### Task to carry out
Within the listing below, show every line that contains the word "slab".

### Given records
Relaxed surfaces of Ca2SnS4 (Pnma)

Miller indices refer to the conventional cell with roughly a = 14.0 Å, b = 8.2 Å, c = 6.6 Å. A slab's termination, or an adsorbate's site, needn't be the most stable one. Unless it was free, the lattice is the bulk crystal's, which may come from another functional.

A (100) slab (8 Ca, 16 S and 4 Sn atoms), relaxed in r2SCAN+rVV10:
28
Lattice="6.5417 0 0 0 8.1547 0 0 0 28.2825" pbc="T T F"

### Response to the task
Miller indices refer to the conventional cell with roughly a = 14.0 Å, b = 8.2 Å, c = 6.6 Å. A slab's termination, or an adsorbate's site, needn't be the most stable one. Unless it was free, the lattice is the bulk crystal's, which may come from another functional.
A (100) slab (8 Ca, 16 S and 4 Sn atoms), relaxed in r2SCAN+rVV10:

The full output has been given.